WORK REQUIRED
The answer must consist of every line from the data that holds the string "reaction".

MATERIALS PROVIDED
- - - -
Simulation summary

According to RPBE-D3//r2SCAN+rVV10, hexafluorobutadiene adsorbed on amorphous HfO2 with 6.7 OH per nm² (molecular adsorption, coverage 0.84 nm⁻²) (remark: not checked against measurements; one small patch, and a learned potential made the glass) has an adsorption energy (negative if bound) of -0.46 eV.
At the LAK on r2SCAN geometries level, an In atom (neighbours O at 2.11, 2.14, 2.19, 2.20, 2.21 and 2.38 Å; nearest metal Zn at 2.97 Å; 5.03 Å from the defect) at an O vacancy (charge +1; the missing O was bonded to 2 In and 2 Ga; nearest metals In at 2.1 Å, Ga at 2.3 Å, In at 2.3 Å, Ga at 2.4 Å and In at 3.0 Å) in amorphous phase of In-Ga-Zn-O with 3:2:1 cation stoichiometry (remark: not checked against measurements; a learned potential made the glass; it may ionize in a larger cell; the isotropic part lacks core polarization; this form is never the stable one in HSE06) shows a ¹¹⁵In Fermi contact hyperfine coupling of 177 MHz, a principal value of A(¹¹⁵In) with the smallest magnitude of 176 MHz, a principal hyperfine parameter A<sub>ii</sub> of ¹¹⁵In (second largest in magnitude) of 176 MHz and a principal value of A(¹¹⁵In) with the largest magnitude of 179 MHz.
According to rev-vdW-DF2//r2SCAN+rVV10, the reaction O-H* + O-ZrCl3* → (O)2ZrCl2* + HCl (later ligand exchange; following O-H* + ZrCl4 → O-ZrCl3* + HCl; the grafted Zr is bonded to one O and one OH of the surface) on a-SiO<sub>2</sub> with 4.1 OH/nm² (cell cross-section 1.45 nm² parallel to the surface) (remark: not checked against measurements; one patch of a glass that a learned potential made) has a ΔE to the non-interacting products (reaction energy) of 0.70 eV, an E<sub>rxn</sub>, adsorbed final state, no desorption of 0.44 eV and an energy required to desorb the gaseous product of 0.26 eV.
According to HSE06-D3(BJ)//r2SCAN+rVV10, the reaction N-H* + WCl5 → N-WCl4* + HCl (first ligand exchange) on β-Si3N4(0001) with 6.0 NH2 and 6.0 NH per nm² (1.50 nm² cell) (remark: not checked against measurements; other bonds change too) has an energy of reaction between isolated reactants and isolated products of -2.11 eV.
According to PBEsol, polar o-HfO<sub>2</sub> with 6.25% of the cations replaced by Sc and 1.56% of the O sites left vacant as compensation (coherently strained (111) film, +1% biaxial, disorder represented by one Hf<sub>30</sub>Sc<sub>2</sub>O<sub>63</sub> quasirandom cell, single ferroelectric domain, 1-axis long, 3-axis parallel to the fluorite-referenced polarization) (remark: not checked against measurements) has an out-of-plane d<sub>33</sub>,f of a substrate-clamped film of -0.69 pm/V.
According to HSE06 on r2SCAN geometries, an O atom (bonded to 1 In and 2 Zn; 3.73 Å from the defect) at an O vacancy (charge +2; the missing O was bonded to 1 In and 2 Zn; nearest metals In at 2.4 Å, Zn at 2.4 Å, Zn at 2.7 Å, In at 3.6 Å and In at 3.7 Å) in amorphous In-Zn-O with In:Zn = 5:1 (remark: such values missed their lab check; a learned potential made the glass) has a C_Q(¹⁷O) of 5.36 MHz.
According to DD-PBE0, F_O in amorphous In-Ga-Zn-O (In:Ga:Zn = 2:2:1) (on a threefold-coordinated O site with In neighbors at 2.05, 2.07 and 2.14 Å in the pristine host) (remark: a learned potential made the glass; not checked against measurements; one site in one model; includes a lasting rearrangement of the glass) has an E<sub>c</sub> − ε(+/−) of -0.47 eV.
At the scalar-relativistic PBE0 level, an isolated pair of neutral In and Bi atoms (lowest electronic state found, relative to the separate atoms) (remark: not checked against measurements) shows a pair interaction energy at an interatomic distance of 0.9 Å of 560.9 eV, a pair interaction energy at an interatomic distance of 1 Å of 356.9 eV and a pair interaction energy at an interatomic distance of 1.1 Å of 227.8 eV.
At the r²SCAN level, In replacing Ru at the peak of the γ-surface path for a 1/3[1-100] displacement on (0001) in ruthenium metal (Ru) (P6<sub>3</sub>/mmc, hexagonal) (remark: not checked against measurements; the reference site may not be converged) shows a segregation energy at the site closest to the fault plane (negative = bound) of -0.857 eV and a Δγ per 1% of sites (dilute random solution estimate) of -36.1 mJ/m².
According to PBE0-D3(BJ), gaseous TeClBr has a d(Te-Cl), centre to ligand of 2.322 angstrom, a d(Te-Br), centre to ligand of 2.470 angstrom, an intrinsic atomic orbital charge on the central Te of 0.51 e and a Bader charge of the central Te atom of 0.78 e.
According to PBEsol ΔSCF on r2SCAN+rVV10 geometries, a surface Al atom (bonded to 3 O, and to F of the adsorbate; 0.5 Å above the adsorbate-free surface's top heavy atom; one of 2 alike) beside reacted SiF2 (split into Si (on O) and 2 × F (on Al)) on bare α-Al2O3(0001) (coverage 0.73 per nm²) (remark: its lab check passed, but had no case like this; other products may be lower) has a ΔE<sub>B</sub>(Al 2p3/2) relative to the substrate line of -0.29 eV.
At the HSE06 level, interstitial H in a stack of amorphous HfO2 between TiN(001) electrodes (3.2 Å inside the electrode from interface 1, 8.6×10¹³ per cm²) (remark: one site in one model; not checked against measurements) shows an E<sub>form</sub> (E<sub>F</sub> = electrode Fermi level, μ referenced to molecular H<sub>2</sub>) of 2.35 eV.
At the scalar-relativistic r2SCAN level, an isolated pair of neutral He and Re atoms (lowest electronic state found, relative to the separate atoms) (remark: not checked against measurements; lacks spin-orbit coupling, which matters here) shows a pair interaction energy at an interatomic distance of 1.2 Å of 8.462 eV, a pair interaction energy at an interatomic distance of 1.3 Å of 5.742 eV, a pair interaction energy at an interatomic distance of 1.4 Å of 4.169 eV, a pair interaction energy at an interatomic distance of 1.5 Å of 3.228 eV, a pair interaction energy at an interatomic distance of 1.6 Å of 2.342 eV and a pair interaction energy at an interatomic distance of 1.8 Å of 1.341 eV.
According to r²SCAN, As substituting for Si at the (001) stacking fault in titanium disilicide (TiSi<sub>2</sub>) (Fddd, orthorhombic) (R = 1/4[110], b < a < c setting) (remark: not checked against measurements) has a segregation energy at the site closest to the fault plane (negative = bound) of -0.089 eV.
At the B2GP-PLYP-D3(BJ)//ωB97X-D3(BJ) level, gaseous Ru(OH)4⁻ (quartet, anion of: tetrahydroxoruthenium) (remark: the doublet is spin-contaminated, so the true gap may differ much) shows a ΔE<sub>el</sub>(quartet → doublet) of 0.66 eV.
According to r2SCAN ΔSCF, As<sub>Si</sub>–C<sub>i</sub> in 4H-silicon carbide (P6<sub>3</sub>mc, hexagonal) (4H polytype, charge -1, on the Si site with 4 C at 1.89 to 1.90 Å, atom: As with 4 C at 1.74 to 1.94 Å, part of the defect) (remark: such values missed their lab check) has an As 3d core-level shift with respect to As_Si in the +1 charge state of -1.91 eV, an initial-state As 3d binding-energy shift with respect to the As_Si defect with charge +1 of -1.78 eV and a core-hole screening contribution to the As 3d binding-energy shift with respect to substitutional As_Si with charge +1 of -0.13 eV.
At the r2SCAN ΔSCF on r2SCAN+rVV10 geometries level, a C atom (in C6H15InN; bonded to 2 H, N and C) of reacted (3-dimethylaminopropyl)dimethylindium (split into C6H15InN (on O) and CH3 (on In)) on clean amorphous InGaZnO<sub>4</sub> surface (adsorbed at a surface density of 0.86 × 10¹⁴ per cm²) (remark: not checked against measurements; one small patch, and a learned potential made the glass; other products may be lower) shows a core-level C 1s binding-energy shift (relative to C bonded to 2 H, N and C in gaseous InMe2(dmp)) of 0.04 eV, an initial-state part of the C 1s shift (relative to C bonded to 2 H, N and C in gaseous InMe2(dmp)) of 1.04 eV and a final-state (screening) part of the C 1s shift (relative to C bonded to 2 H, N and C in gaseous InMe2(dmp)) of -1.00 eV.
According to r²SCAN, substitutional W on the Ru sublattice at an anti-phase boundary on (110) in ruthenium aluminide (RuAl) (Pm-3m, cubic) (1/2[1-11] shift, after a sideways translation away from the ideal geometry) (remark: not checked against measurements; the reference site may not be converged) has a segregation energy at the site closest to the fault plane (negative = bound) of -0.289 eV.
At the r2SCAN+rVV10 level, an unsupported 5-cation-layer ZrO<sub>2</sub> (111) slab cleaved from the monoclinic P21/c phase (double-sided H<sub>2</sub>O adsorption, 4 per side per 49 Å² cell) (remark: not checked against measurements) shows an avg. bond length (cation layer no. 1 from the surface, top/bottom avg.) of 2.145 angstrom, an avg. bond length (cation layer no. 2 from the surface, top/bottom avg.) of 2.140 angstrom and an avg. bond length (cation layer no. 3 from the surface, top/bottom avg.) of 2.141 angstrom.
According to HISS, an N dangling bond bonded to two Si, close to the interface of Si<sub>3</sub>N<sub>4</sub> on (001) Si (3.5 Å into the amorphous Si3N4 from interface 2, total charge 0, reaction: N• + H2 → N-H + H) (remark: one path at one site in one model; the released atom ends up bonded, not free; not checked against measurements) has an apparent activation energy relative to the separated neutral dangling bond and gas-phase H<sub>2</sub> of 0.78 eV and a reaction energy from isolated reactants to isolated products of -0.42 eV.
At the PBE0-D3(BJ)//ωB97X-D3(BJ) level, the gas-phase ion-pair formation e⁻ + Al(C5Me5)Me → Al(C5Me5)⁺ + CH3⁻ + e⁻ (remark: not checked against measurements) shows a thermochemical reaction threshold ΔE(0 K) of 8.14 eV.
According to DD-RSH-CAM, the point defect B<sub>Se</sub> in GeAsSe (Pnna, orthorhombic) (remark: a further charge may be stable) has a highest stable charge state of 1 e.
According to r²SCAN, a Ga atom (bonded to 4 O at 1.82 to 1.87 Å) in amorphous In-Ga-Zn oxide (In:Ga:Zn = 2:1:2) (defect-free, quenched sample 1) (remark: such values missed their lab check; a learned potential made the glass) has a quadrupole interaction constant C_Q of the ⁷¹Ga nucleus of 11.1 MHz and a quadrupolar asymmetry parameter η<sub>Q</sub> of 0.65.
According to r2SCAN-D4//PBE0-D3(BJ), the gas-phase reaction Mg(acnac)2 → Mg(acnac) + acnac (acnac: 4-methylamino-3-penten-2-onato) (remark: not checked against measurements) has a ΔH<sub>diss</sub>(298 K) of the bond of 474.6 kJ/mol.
- - - -
TASK SOLUTION
According to rev-vdW-DF2//r2SCAN+rVV10, the reaction O-H* + O-ZrCl3* → (O)2ZrCl2* + HCl (later ligand exchange; following O-H* + ZrCl4 → O-ZrCl3* + HCl; the grafted Zr is bonded to one O and one OH of the surface) on a-SiO<sub>2</sub> with 4.1 OH/nm² (cell cross-section 1.45 nm² parallel to the surface) (remark: not checked against measurements; one patch of a glass that a learned potential made) has a ΔE to the non-interacting products (reaction energy) of 0.70 eV, an E<sub>rxn</sub>, adsorbed final state, no desorption of 0.44 eV and an energy required to desorb the gaseous product of 0.26 eV.
According to HSE06-D3(BJ)//r2SCAN+rVV10, the reaction N-H* + WCl5 → N-WCl4* + HCl (first ligand exchange) on β-Si3N4(0001) with 6.0 NH2 and 6.0 NH per nm² (1.50 nm² cell) (remark: not checked against measurements; other bonds change too) has an energy of reaction between isolated reactants and isolated products of -2.11 eV.
According to HISS, an N dangling bond bonded to two Si, close to the interface of Si<sub>3</sub>N<sub>4</sub> on (001) Si (3.5 Å into the amorphous Si3N4 from interface 2, total charge 0, reaction: N• + H2 → N-H + H) (remark: one path at one site in one model; the released atom ends up bonded, not free; not checked against measurements) has an apparent activation energy relative to the separated neutral dangling bond and gas-phase H<sub>2</sub> of 0.78 eV and a reaction energy from isolated reactants to isolated products of -0.42 eV.
At the PBE0-D3(BJ)//ωB97X-D3(BJ) level, the gas-phase ion-pair formation e⁻ + Al(C5Me5)Me → Al(C5Me5)⁺ + CH3⁻ + e⁻ (remark: not checked against measurements) shows a thermochemical reaction threshold ΔE(0 K) of 8.14 eV.
According to r2SCAN-D4//PBE0-D3(BJ), the gas-phase reaction Mg(acnac)2 → Mg(acnac) + acnac (acnac: 4-methylamino-3-penten-2-onato) (remark: not checked against measurements) has a ΔH<sub>diss</sub>(298 K) of the bond of 474.6 kJ/mol.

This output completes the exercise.